- **EXERCISE OBJECTIVE**: Please give the records below back in full, exactly as shown.

━━ RECORDS SUPPLIED ━━

crystal & symmetry & system & theory & remark & result \\
\hline
ScAl2N3 & I-4m2 & -2.25% uniaxial strain along [100], other dimensions held & DFT-r2SCAN & - & E$_{strain}$ 6.963 meV per atom; uniaxial stress (tension positive) -8.296 GPa \\
CuAlTe2 & I-42d & +3% biaxial strain in the (100) plane & DFT-r2SCAN & - & E$_{strain}$ 10.87 meV per atom; mean biaxial stress (tension positive) 2.056 GPa \\
trigonal Ba$_3$OS$_2$ & P-3m1, #164 & +2.4% strain along [1-100], no Poisson relaxation & DFT-PBEsol & - & E$_{strain}$ 3.478 meV per atom; uniaxial stress (tension positive) 1.622 GPa \\
tetragonal Al$_2$CO & I-42d, #122 & [100] axis strained uniaxially by +1% & PET-OMAD-S (machine-learned potential) & - & E$_{strain}$ 0.352 meV per atom; uniaxial stress (tension positive) 0.959 GPa \\
rhombohedral AgNO$_3$ & R-3c, #167 & +3% [0001]/[11-20] shear strain & DFT-PBEsol & - & E$_{strain}$ 0.376 meV per atom; σ$_{shear}$ 0.314 GPa \\
rhombohedral InAl$_3$P$_2$Sb$_2$ & R3m, #160 & biaxially strained by +1.5% in the (0001) plane & optB88-vdW & - & E$_{strain}$ 4.610 meV per atom; mean biaxial stress (tension positive) 1.770 GPa \\
AgHg2InSe4 & I-42m & -1% biaxial strain in the (001) plane & PET-MAD-S 1.6 (machine-learned potential) & - & E$_{strain}$ 0.576 meV per atom; mean biaxial stress (tension positive) -0.320 GPa \\
thortveitite-type Y$_2$Si$_2$O$_7$ & - & biaxially strained by +0.75% in the (100) plane & vdW-DF3-opt2 & - & E$_{strain}$ 0.789 meV per atom; mean biaxial stress (tension positive) 1.382 GPa \\
hexagonal CaZnOS & P6$_3$mc, #186 & [11-20] axis strained uniaxially by +1.5% & SCAN+rVV10 & - & E$_{strain}$ 1.068 meV per atom; uniaxial stress (tension positive) 1.432 GPa \\
BeCdGeOS₃ & P1, no. 1 & (010) biaxial strain, ε = +2% & DFT-r2SCAN & - & E$_{strain}$ 5.080 meV per atom; mean biaxial stress (tension positive) 2.134 GPa \\
β-BeO & - & +2% strain along [110], no Poisson relaxation & Tersoff (force field) & doubtful: the cell isn't fully relaxed & E$_{strain}$ 3.143 meV per atom; uniaxial stress (tension positive) 5.800 GPa \\
rhombohedral Zn$_2$Ga$_2$O$_5$ (zinc gallium oxide) & R3m, #160 & biaxially strained by -3% in the (10-10) plane & MACE-MPA-0 (machine-learned potential) & - & E$_{strain}$ 12.83 meV per atom; mean biaxial stress (tension positive) -6.002 GPa \\
orthorhombic Sb$_2$Se$_3$ & Pnma, #62 & biaxially strained by -3% in the (100) plane & DFT (LDA) & - & E$_{strain}$ 12.38 meV per atom; mean biaxial stress (tension positive) -2.470 GPa \\
Be4SO3 & Amm2 & -2% biaxial strain in the (001) plane & DFT-r2SCAN & - & E$_{strain}$ 7.853 meV per atom; mean biaxial stress (tension positive) -7.300 GPa \\
orthorhombic KAuO$_2$ (potassium gold oxide) & Cmcm, #63 & biaxially strained by -1.5% in the (001) plane & optB88-vdW & - & E$_{strain}$ 1.936 meV per atom; mean biaxial stress (tension positive) -1.104 GPa \\
orthorhombic PbCdSn$_2$Se$_4$ (lead cadmium tin selenide) & Pmmm, #47 & +1.12% [100]/[010] shear strain & LAK & - & E$_{strain}$ 0.205 meV per atom; σ$_{shear}$ 0.196 GPa \\
tetragonal SiS$_2$ & I-42d, #122 & biaxially strained by +1.6% in the (100) plane & DFT-r2SCAN & - & E$_{strain}$ 2.602 meV per atom; mean biaxial stress (tension positive) 1.213 GPa \\
trigonal Ge$_3$SeTe$_2$ & P3m1, #156 & biaxially strained by +1.2% in the (0001) plane & DFT-r2SCAN & - & E$_{strain}$ 2.188 meV per atom; mean biaxial stress (tension positive) 1.095 GPa \\
wurtzite CdSe & - & [1-100] axis strained uniaxially by -1% & DFT-PBEsol & - & E$_{strain}$ 0.400 meV per atom; uniaxial stress (tension positive) -0.413 GPa \\
monoclinic InGaSTe$_2$ & Cc, #9 & biaxially strained by -1.5% in the (001) plane & DFT-r2SCAN & - & E$_{strain}$ 2.570 meV per atom; mean biaxial stress (tension positive) -0.908 GPa \\
rhombohedral Sb$_2$S$_2$Te & R-3m, #166 & biaxially strained by -1.5% in the (0001) plane & r2SCAN+D3(BJ) & - & E$_{strain}$ 3.853 meV per atom; mean biaxial stress (tension positive) -1.538 GPa \\
trigonal ScInAlN$_3$ (scandium indium aluminum nitride) & P3m1, #156 & biaxially strained by +1% in the (0001) plane & PET-OMat-S (machine-learned potential) & - & E$_{strain}$ 3.089 meV per atom; mean biaxial stress (tension positive) 4.433 GPa \\
orthorhombic Ga$_2$Al$_2$PAs$_3$ & Fmm2, #42 & biaxially strained by +0.75% in the (001) plane & r2SCAN+D4 & - & E$_{strain}$ 0.978 meV per atom; mean biaxial stress (tension positive) 0.942 GPa \\
rutile SnO$_2$ & - & biaxially strained by +2.4% in the (110) plane & rigid-ion Morse (force field) & - & E$_{strain}$ 20.62 meV per atom; mean biaxial stress (tension positive) 10.93 GPa \\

━━━

- **TASK SOLUTION**:
crystal & symmetry & system & theory & remark & result \\
\hline
ScAl2N3 & I-4m2 & -2.25% uniaxial strain along [100], other dimensions held & DFT-r2SCAN & - & E$_{strain}$ 6.963 meV per atom; uniaxial stress (tension positive) -8.296 GPa \\
CuAlTe2 & I-42d & +3% biaxial strain in the (100) plane & DFT-r2SCAN & - & E$_{strain}$ 10.87 meV per atom; mean biaxial stress (tension positive) 2.056 GPa \\
trigonal Ba$_3$OS$_2$ & P-3m1, #164 & +2.4% strain along [1-100], no Poisson relaxation & DFT-PBEsol & - & E$_{strain}$ 3.478 meV per atom; uniaxial stress (tension positive) 1.622 GPa \\
tetragonal Al$_2$CO & I-42d, #122 & [100] axis strained uniaxially by +1% & PET-OMAD-S (machine-learned potential) & - & E$_{strain}$ 0.352 meV per atom; uniaxial stress (tension positive) 0.959 GPa \\
rhombohedral AgNO$_3$ & R-3c, #167 & +3% [0001]/[11-20] shear strain & DFT-PBEsol & - & E$_{strain}$ 0.376 meV per atom; σ$_{shear}$ 0.314 GPa \\
rhombohedral InAl$_3$P$_2$Sb$_2$ & R3m, #160 & biaxially strained by +1.5% in the (0001) plane & optB88-vdW & - & E$_{strain}$ 4.610 meV per atom; mean biaxial stress (tension positive) 1.770 GPa \\
AgHg2InSe4 & I-42m & -1% biaxial strain in the (001) plane & PET-MAD-S 1.6 (machine-learned potential) & - & E$_{strain}$ 0.576 meV per atom; mean biaxial stress (tension positive) -0.320 GPa \\
thortveitite-type Y$_2$Si$_2$O$_7$ & - & biaxially strained by +0.75% in the (100) plane & vdW-DF3-opt2 & - & E$_{strain}$ 0.789 meV per atom; mean biaxial stress (tension positive) 1.382 GPa \\
hexagonal CaZnOS & P6$_3$mc, #186 & [11-20] axis strained uniaxially by +1.5% & SCAN+rVV10 & - & E$_{strain}$ 1.068 meV per atom; uniaxial stress (tension positive) 1.432 GPa \\
BeCdGeOS₃ & P1, no. 1 & (010) biaxial strain, ε = +2% & DFT-r2SCAN & - & E$_{strain}$ 5.080 meV per atom; mean biaxial stress (tension positive) 2.134 GPa \\
β-BeO & - & +2% strain along [110], no Poisson relaxation & Tersoff (force field) & doubtful: the cell isn't fully relaxed & E$_{strain}$ 3.143 meV per atom; uniaxial stress (tension positive) 5.800 GPa \\
rhombohedral Zn$_2$Ga$_2$O$_5$ (zinc gallium oxide) & R3m, #160 & biaxially strained by -3% in the (10-10) plane & MACE-MPA-0 (machine-learned potential) & - & E$_{strain}$ 12.83 meV per atom; mean biaxial stress (tension positive) -6.002 GPa \\
orthorhombic Sb$_2$Se$_3$ & Pnma, #62 & biaxially strained by -3% in the (100) plane & DFT (LDA) & - & E$_{strain}$ 12.38 meV per atom; mean biaxial stress (tension positive) -2.470 GPa \\
Be4SO3 & Amm2 & -2% biaxial strain in the (001) plane & DFT-r2SCAN & - & E$_{strain}$ 7.853 meV per atom; mean biaxial stress (tension positive) -7.300 GPa \\
orthorhombic KAuO$_2$ (potassium gold oxide) & Cmcm, #63 & biaxially strained by -1.5% in the (001) plane & optB88-vdW & - & E$_{strain}$ 1.936 meV per atom; mean biaxial stress (tension positive) -1.104 GPa \\
orthorhombic PbCdSn$_2$Se$_4$ (lead cadmium tin selenide) & Pmmm, #47 & +1.12% [100]/[010] shear strain & LAK & - & E$_{strain}$ 0.205 meV per atom; σ$_{shear}$ 0.196 GPa \\
tetragonal SiS$_2$ & I-42d, #122 & biaxially strained by +1.6% in the (100) plane & DFT-r2SCAN & - & E$_{strain}$ 2.602 meV per atom; mean biaxial stress (tension positive) 1.213 GPa \\
trigonal Ge$_3$SeTe$_2$ & P3m1, #156 & biaxially strained by +1.2% in the (0001) plane & DFT-r2SCAN & - & E$_{strain}$ 2.188 meV per atom; mean biaxial stress (tension positive) 1.095 GPa \\
wurtzite CdSe & - & [1-100] axis strained uniaxially by -1% & DFT-PBEsol & - & E$_{strain}$ 0.400 meV per atom; uniaxial stress (tension positive) -0.413 GPa \\
monoclinic InGaSTe$_2$ & Cc, #9 & biaxially strained by -1.5% in the (001) plane & DFT-r2SCAN & - & E$_{strain}$ 2.570 meV per atom; mean biaxial stress (tension positive) -0.908 GPa \\
rhombohedral Sb$_2$S$_2$Te & R-3m, #166 & biaxially strained by -1.5% in the (0001) plane & r2SCAN+D3(BJ) & - & E$_{strain}$ 3.853 meV per atom; mean biaxial stress (tension positive) -1.538 GPa \\
trigonal ScInAlN$_3$ (scandium indium aluminum nitride) & P3m1, #156 & biaxially strained by +1% in the (0001) plane & PET-OMat-S (machine-learned potential) & - & E$_{strain}$ 3.089 meV per atom; mean biaxial stress (tension positive) 4.433 GPa \\
orthorhombic Ga$_2$Al$_2$PAs$_3$ & Fmm2, #42 & biaxially strained by +0.75% in the (001) plane & r2SCAN+D4 & - & E$_{strain}$ 0.978 meV per atom; mean biaxial stress (tension positive) 0.942 GPa \\
rutile SnO$_2$ & - & biaxially strained by +2.4% in the (110) plane & rigid-ion Morse (force field) & - & E$_{strain}$ 20.62 meV per atom; mean biaxial stress (tension positive) 10.93 GPa \\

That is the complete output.